Show all lines containing "boride" from the data below.

── Given entries ──

Au2AgGe (P4/mmm) by DFT (r2SCAN) -> mean Bader charge (Au) -0.34 e, mean Bader charge (Ag) 0.23 e, mean Bader charge (Ge) 0.45 e
gold rhodium selenide AuRh₅Se₈ (#216) by DFT (r2SCAN) -> mean Bader charge (Au) 0.04 e, mean Bader charge (Rh) 0.30 e, mean Bader charge (Se) -0.19 e
Ba-Sn compound Ba₂Sn (#225) by DFT (r2SCAN) -> mean Bader charge (Ba) 1.17 e, mean Bader charge (Sn) -2.33 e
Rb3Y2CrSe6 (C2/m) by r²SCAN+rVV10 -> mean Bader charge (Rb) 0.78 e, mean Bader charge (Y) 1.97 e, mean Bader charge (Cr) 1.32 e, mean Bader charge (Se) -1.27 e
cesium neptunium fluoride Cs₂NpF₇ (#15) by r²SCAN+U -> mean Bader charge (Cs) 0.94 e, mean Bader charge (Np) 3.10 e, mean Bader charge (F) -0.71 e
Ta-Nb-Al compound Ta₅Nb₄Al (#12) by DFT (r2SCAN) -> mean Bader charge (Ta) -0.08 e, mean Bader charge (Nb) 0.11 e, mean Bader charge (Al) -0.06 e
gadolinium titanium oxide GdTi₂O₅ (#55) by r²SCAN+U -> mean Bader charge (Gd) 2.21 e, mean Bader charge (Ti) 2.19 e, mean Bader charge (O) -1.32 e
niobium cobalt boride Nb₂Co₆B (#225) by DFT (r2SCAN) -> mean Bader charge (Nb) 1.30 e, mean Bader charge (Co) -0.37 e, mean Bader charge (B) -0.36 e
Sr-Y-Ni compound Sr₂YNi₉ (#166) by DFT (r2SCAN) -> mean Bader charge (Sr) 1.17 e, mean Bader charge (Y) 1.73 e, mean Bader charge (Ni) -0.45 e
palladium indium silicide Pd₅InSi (#123) by DFT (r2SCAN) -> mean Bader charge (Pd) -0.36 e, mean Bader charge (In) 0.83 e, mean Bader charge (Si) 0.98 e
Hf3NiPd3As4 (Pm) by DFT (r2SCAN) -> mean Bader charge (Hf) 1.73 e, mean Bader charge (Ni) -0.17 e, mean Bader charge (Pd) -0.48 e, mean Bader charge (As) -0.89 e
Cu-Au-In compound CuAu₈In₂ (#12) by DFT (r2SCAN) -> mean Bader charge (Cu) 0.36 e, mean Bader charge (Au) -0.28 e, mean Bader charge (In) 0.94 e
CuTeSe₂ (#8) by r²SCAN+rVV10 -> mean Bader charge (Cu) 0.46 e, mean Bader charge (Te) 0.47 e, mean Bader charge (Se) -0.47 e
CsVHP₃O₁₀ (#15) by r²SCAN+U -> mean Bader charge (Cs) 0.92 e, mean Bader charge (V) 2.08 e, mean Bader charge (H) 0.68 e, mean Bader charge (P) 3.89 e, mean Bader charge (O) -1.53 e
Mg-Zr-Al compound MgZr₁₂Al₃ (#123) by DFT (r2SCAN) -> mean Bader charge (Mg) 1.42 e, mean Bader charge (Zr) 0.20 e, mean Bader charge (Al) -1.27 e
rubidium cerium ruthenium hydride RbCeRuH₆ (#216) by DFT (r2SCAN) -> mean Bader charge (Rb) 0.73 e, mean Bader charge (Ce) 1.93 e, mean Bader charge (Ru) 0.16 e, mean Bader charge (H) -0.47 e
scandium platinum carbide Sc₃PtC (#221) by DFT (r2SCAN) -> mean Bader charge (Sc) 1.63 e, mean Bader charge (Pt) -2.63 e, mean Bader charge (C) -2.27 e
PaCuGeO (#129) by DFT (r2SCAN) -> mean Bader charge (Pa) 2.24 e, mean Bader charge (Cu) -0.12 e, mean Bader charge (Ge) -0.81 e, mean Bader charge (O) -1.31 e
Sr-Mg-In compound SrMg₂In₉ (#123) by DFT (r2SCAN) -> mean Bader charge (Sr) 1.26 e, mean Bader charge (Mg) 1.46 e, mean Bader charge (In) -0.46 e
Sr2Pd5As4 (Fmmm) by DFT (r2SCAN) -> mean Bader charge (Sr) 1.47 e, mean Bader charge (Pd) -0.33 e, mean Bader charge (As) -0.32 e
Sc-Rh-Au compound Sc₆RhAu₅ (#65) by DFT (r2SCAN) -> mean Bader charge (Sc) 1.65 e, mean Bader charge (Rh) -1.60 e, mean Bader charge (Au) -1.66 e
Sc₂Mg₂CuAu₂Zn (#115) by DFT (r2SCAN) -> mean Bader charge (Sc) 1.57 e, mean Bader charge (Mg) 1.57 e, mean Bader charge (Cu) -1.06 e, mean Bader charge (Au) -2.17 e, mean Bader charge (Zn) -0.88 e
CsLi₂I₂Cl (#63) by r²SCAN+rVV10 -> mean Bader charge (Cs) 0.84 e, mean Bader charge (Li) 0.89 e, mean Bader charge (I) -0.85 e, mean Bader charge (Cl) -0.93 e
terbium rhodium boride TbRh₄B₄ (#137) by DFT (r2SCAN) -> mean Bader charge (Tb) 1.75 e, mean Bader charge (Rh) -0.32 e, mean Bader charge (B) -0.11 e
barium zinc chromium fluoride BaZnCrF₇ (#14) by r²SCAN+U -> mean Bader charge (Ba) 1.77 e, mean Bader charge (Zn) 1.52 e, mean Bader charge (Cr) 2.05 e, mean Bader charge (F) -0.76 e
barium gold tin telluride BaAu₂SnTe₄ (#23) by r²SCAN+rVV10 -> mean Bader charge (Ba) 1.47 e, mean Bader charge (Au) -0.25 e, mean Bader charge (Sn) 0.79 e, mean Bader charge (Te) -0.44 e
lanthanum nickel palladium germanide LaNiPdGe₂ (#119) by DFT (r2SCAN) -> mean Bader charge (La) 1.58 e, mean Bader charge (Ni) -0.24 e, mean Bader charge (Pd) -0.68 e, mean Bader charge (Ge) -0.33 e
C₁₂H₁₂BrPS (#2) by r²SCAN+rVV10 -> mean Bader charge (C) -0.20 e, mean Bader charge (H) 0.06 e, mean Bader charge (P) 2.68 e, mean Bader charge (S) -1.03 e, mean Bader charge (Br) -0.04 e
C₁₂H₅Cl₂F₄Hg₂NO₂ (#4) by r²SCAN+rVV10 -> mean Bader charge (F) -0.68 e
Co-Rh-Zn compound CoRh₆Zn (#12) by DFT (r2SCAN) -> mean Bader charge (Co) 0.47 e, mean Bader charge (Rh) -0.16 e, mean Bader charge (Zn) 0.49 e
La-Cu-Au-Al compound La₅Cu₂Au₃Al₁₅ (#107) by DFT (r2SCAN) -> mean Bader charge (La) 1.41 e, mean Bader charge (Cu) -2.21 e, mean Bader charge (Au) -3.09 e, mean Bader charge (Al) 0.44 e
barium manganese oxide BaMn₄O₈ (#87) by r²SCAN+U -> mean Bader charge (Ba) 1.60 e, mean Bader charge (Mn) 1.92 e, mean Bader charge (O) -1.16 e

───

▶ Response for this exercise:
niobium cobalt boride Nb₂Co₆B (#225) by DFT (r2SCAN) -> mean Bader charge (Nb) 1.30 e, mean Bader charge (Co) -0.37 e, mean Bader charge (B) -0.36 e
terbium rhodium boride TbRh₄B₄ (#137) by DFT (r2SCAN) -> mean Bader charge (Tb) 1.75 e, mean Bader charge (Rh) -0.32 e, mean Bader charge (B) -0.11 e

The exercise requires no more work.